▶ Your instructions: In the records below, begin at the line that has "of -1.17 e." and stop after the line that has "ωB97M-V/SMD//B3LYP-D4 gives the second intermediate in"; quote those lines verbatim and nothing more.

▶ Given records:
ωB97M-V/SMD//B3LYP-D4 gives the fourth transition state in the aqueous cleavage of the Si-N bond of Si(NH2)3-NHSi(OH)3 (a cluster model of silicon nitride) by OH⁻ (3 further explicit waters, etchant at 1 mol/L, associative path; at this point: H transfer) a Si-N Wiberg bond order (bond to the leaving group) of 0.44, an intrinsic atomic orbital (IAO) charge on the Si center of 1.72 e and a net atomic charge of the leaving N from IAO population analysis of -0.95 e.
ωB97M-V/SMD//B3LYP-D4 gives the second intermediate formed during Si–N scission of the Si3N4 model cluster Si(OH)₃-NH₂ by OH⁻ in water (3 further explicit waters, etchant at 1 mol/L, associative path; at this point: adduct) a Si-N Wiberg bond order (bond to the leaving group) of 0.37, an intrinsic atomic orbital (IAO) charge on the Si center of 1.85 e and a net atomic charge of the leaving N from IAO population analysis of -0.76 e.
ωB97M-V/SMD//B3LYP-D4 predicts that the first transition state in the aqueous cleavage of the Si-N bond of Si(NH2)3-NHSiH3 (a cluster model of silicon nitride) by water (helped by ethylenediamine) (3 further explicit waters, etchant at 1 mol/L, associative path; at this point: Si-O forms) has a Si-N Wiberg bond order (bond to the leaving group) of 0.76, an intrinsic atomic orbital (IAO) charge on the Si center of 1.71 e, a net atomic charge of the leaving N from IAO population analysis of -1.18 e and a Si-O Wiberg bond order (forming bond) of 0.20.
ωB97M-V/SMD//B3LYP-D4 gives the third transition state in the aqueous cleavage of the Si-N bond of Si(NH2)3-NH2 (a cluster model of silicon nitride) by two HF (3 further explicit waters, etchant at 1 mol/L, its parts already together, associative path; at this point: Si-N breaks) a Si-N Wiberg bond order (bond to the leaving group) of 0.06, an intrinsic atomic orbital (IAO) charge on the Si center of 1.89 e and a net atomic charge of the leaving N from IAO population analysis of -0.87 e.
ωB97M-V/SMD//B3LYP-D4 gives the fourth intermediate in the aqueous cleavage of the Si-N bond of SiH2(NH2)-NHSiH3 (a cluster model of hydrogen-rich nitride or polysilazane) by water (helped by H3PO4) (3 further explicit waters, etchant at 1 mol/L, associative path; at this point: adduct) a Si-N Wiberg bond order (bond to the leaving group) of 0.44, an intrinsic atomic orbital (IAO) charge on the Si center of 1.24 e and a net atomic charge of the leaving N from IAO population analysis of -0.93 e.
ωB97M-V/SMD//B3LYP-D4 predicts that the third intermediate in the aqueous cleavage of the Si-N bond of Si(NH2)3-NHSi(OH)3 (a cluster model of silicon nitride) by acid hydrolysis with H3O⁺ (3 further explicit waters, etchant at 1 mol/L, associative path; at this point: adduct) has a Si-N Wiberg bond order (bond to the leaving group) of 0.75, an intrinsic atomic orbital (IAO) charge on the Si center of 1.75 e, a net atomic charge of the leaving N from IAO population analysis of -1.21 e and a Si-O Wiberg bond order (new bond) of 0.72.
ωB97M-V/SMD//B3LYP-D4 predicts that the fourth transition state in the aqueous cleavage of the Si-N bond of Si(NH2)3-NHSiH3 (a cluster model of silicon nitride) by HF with H3O⁺ (3 further explicit waters, etchant at 1 mol/L, its parts already together, associative path; at this point: H transfer) has a Si-N Wiberg bond order (bond to the leaving group) of 0.55, an intrinsic atomic orbital (IAO) charge on the Si center of 1.78 e and a net atomic charge of the leaving N from IAO population analysis of -1.01 e.
ωB97M-V/SMD//B3LYP-D4 predicts that the second transition state of the Si-N bond-breaking wet-etch reaction of SiF₃-NHSi(OH)₃ (SiN_x cluster model) with aqueous OH⁻ (3 further explicit waters, etchant at 1 mol/L, associative path; at this point: Si-O forms) has a Si-N Wiberg bond order (bond to the leaving group) of 0.69, an intrinsic atomic orbital (IAO) charge on the Si center of 1.93 e, a net atomic charge of the leaving N from IAO population analysis of -1.22 e and a Si-O Wiberg bond order (forming bond) of 0.15.
ωB97M-V/SMD//B3LYP-D4 gives the fourth transition state in the aqueous cleavage of the Si-N bond of Si(NH2)3-NHSiF3 (a cluster model of silicon nitride) by HF with H3O⁺ (3 further explicit waters, etchant at 1 mol/L, its parts already together, associative path; at this point: Si-F forms) a Si-N Wiberg bond order (bond to the leaving group) of 0.73, an intrinsic atomic orbital (IAO) charge on the Si center of 1.78 e, a net atomic charge of the leaving N from IAO population analysis of -1.21 e and a Si-F Wiberg bond order (forming bond) of 0.09.
ωB97M-V/SMD//B3LYP-D4 predicts that the third transition state in the aqueous cleavage of the Si-N bond of Si(NH2)3-NHSi(NH2)3 (a cluster model of silicon nitride) by H3PO4 (3 further explicit waters, etchant at 1 mol/L, associative path; at this point: Si-N breaks) has a Si-N Wiberg bond order (bond to the leaving group) of 0.13, an intrinsic atomic orbital (IAO) charge on the Si center of 1.77 e and a net atomic charge of the leaving N from IAO population analysis of -1.00 e.
ωB97M-V/SMD//B3LYP-D4 predicts that the first transition structure for hydrolytic Si–N bond scission aided by H₂SO₄ in Si(NHSiH₃)₃-NH₂ (a molecular model of silicon nitride) in aqueous medium (3 further explicit waters, etchant at 1 mol/L, its parts already together, associative path; at this point: Si-O forms) has a Si-N Wiberg bond order (bond to the leaving group) of 0.50, an intrinsic atomic orbital (IAO) charge on the Si center of 1.72 e, a net atomic charge of the leaving N from IAO population analysis of -0.76 e and a Si-O Wiberg bond order (forming bond) of 0.18.
ωB97M-V/SMD//B3LYP-D4 predicts that the second transition state in the aqueous cleavage of the Si-N bond of Si(CH3)(NH2)2-NHSiH3 (a cluster model of SiCN) by acid hydrolysis with H3O⁺ (3 further explicit waters, etchant at 1 mol/L, associative path; at this point: H transfer) has a Si-N Wiberg bond order (bond to the leaving group) of 0.77, an intrinsic atomic orbital (IAO) charge on the Si center of 1.66 e and a net atomic charge of the leaving N from IAO population analysis of -1.17 e.
ωB97M-V/SMD//B3LYP-D4 gives the second intermediate in the aqueous cleavage of the Si-N bond of Si(NH2)3-NH2 (a cluster model of silicon nitride) by HF with H3PO4 (3 further explicit waters, etchant at 1 mol/L, its parts already together, associative path; at this point: adduct) a Si-N Wiberg bond order (bond to the leaving group) of 0.47, an intrinsic atomic orbital (IAO) charge on the Si center of 1.82 e, a net atomic charge of the leaving N from IAO population analysis of -0.79 e and a Si-F Wiberg bond order (new bond) of 0.52.
ωB97M-V/SMD//B3LYP-D4 gives the third intermediate in the aqueous cleavage of the Si-N bond of Si(SiH3)(NH2)2-NHSiH3 (a cluster model of silicon-rich nitride) by H3PO4 (3 further explicit waters, etchant at 1 mol/L, associative path; at this point: adduct) a Si-N Wiberg bond order (bond to the leaving group) of 0.42, an intrinsic atomic orbital (IAO) charge on the Si center of 1.36 e, a net atomic charge of the leaving N from IAO population analysis of -0.94 e and a Si-O Wiberg bond order (new bond) of 0.66.
ωB97M-V/SMD//B3LYP-D4 gives the second transition state in the aqueous cleavage of the Si-N bond of Si(NH2)3-NHSi(CH3)3 (a cluster model of SiCN) by water (3 further explicit waters, in pure water, associative path; at this point: H transfer) a Si-N Wiberg bond order (bond to the leaving group) of 0.58, an intrinsic atomic orbital (IAO) charge on the Si center of 1.73 e and a net atomic charge of the leaving N from IAO population analysis of -1.01 e.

▶ Completed task:
ωB97M-V/SMD//B3LYP-D4 predicts that the second transition state in the aqueous cleavage of the Si-N bond of Si(CH3)(NH2)2-NHSiH3 (a cluster model of SiCN) by acid hydrolysis with H3O⁺ (3 further explicit waters, etchant at 1 mol/L, associative path; at this point: H transfer) has a Si-N Wiberg bond order (bond to the leaving group) of 0.77, an intrinsic atomic orbital (IAO) charge on the Si center of 1.66 e and a net atomic charge of the leaving N from IAO population analysis of -1.17 e.
ωB97M-V/SMD//B3LYP-D4 gives the second intermediate in the aqueous cleavage of the Si-N bond of Si(NH2)3-NH2 (a cluster model of silicon nitride) by HF with H3PO4 (3 further explicit waters, etchant at 1 mol/L, its parts already together, associative path; at this point: adduct) a Si-N Wiberg bond order (bond to the leaving group) of 0.47, an intrinsic atomic orbital (IAO) charge on the Si center of 1.82 e, a net atomic charge of the leaving N from IAO population analysis of -0.79 e and a Si-F Wiberg bond order (new bond) of 0.52.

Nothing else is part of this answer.